Return the data below exactly, stopping after the line with "of -1.18 eV.".

START RECORDED DATA

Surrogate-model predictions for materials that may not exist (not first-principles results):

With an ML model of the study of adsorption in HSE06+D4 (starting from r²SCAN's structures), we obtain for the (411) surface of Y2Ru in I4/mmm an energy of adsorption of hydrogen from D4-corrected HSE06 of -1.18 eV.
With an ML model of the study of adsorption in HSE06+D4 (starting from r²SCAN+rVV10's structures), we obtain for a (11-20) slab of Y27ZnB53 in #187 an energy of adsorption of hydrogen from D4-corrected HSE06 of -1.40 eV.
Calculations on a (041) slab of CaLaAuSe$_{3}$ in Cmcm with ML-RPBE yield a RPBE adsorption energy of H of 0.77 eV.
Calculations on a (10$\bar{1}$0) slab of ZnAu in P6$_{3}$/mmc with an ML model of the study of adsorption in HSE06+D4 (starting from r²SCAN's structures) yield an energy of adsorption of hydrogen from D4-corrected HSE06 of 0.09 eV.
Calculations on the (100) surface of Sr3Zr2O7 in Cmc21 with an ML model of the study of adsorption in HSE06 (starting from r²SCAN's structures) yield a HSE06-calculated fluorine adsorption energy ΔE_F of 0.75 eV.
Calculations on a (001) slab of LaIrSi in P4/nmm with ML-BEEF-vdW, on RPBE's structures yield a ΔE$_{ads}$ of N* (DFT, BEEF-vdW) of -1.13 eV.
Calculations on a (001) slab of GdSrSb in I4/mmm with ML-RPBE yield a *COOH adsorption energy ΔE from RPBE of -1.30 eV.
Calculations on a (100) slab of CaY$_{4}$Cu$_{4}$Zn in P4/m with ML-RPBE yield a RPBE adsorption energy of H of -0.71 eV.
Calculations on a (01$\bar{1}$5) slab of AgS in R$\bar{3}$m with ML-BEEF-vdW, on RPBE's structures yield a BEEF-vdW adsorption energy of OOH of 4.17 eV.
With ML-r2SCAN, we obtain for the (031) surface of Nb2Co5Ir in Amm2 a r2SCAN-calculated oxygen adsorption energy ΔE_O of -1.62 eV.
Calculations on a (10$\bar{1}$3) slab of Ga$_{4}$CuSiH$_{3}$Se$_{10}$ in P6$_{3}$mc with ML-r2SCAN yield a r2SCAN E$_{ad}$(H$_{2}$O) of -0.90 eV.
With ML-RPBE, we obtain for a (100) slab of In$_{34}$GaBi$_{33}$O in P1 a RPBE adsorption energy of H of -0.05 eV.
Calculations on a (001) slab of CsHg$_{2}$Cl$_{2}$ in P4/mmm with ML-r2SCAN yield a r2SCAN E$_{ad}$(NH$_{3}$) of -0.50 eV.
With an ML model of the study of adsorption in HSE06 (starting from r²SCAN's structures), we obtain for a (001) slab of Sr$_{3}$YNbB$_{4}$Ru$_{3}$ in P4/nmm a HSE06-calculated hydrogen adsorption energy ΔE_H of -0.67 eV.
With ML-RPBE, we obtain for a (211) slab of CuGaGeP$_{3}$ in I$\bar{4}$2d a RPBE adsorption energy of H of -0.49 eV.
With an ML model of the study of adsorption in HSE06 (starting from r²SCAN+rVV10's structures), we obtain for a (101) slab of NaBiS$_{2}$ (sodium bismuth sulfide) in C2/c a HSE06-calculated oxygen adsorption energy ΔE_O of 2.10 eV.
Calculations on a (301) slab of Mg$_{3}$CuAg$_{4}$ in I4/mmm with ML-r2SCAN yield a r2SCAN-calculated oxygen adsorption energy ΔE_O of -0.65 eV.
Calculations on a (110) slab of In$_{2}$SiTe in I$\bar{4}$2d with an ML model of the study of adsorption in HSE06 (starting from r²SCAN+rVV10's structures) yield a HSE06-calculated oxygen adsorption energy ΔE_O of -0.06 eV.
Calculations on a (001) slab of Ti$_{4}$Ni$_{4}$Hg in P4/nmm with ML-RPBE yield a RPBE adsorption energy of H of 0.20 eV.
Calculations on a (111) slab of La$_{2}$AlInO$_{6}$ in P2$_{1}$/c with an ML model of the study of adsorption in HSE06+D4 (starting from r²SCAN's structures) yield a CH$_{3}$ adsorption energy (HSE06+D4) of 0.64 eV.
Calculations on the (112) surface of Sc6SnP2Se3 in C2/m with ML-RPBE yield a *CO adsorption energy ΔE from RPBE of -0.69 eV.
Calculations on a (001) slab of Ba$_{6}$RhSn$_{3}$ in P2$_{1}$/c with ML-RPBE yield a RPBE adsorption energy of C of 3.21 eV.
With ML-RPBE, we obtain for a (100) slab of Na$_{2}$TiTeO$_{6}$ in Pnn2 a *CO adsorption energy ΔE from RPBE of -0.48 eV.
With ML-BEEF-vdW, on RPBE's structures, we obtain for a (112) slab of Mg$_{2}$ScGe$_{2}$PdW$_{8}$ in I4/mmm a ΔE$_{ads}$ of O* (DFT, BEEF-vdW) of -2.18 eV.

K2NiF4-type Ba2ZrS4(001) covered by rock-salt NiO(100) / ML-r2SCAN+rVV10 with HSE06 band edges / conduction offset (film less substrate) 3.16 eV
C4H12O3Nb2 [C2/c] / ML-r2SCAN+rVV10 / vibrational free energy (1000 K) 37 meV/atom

END RECORDED DATA

> _SOLUTION TO THE PROBLEM_:
Surrogate-model predictions for materials that may not exist (not first-principles results):

With an ML model of the study of adsorption in HSE06+D4 (starting from r²SCAN's structures), we obtain for the (411) surface of Y2Ru in I4/mmm an energy of adsorption of hydrogen from D4-corrected HSE06 of -1.18 eV.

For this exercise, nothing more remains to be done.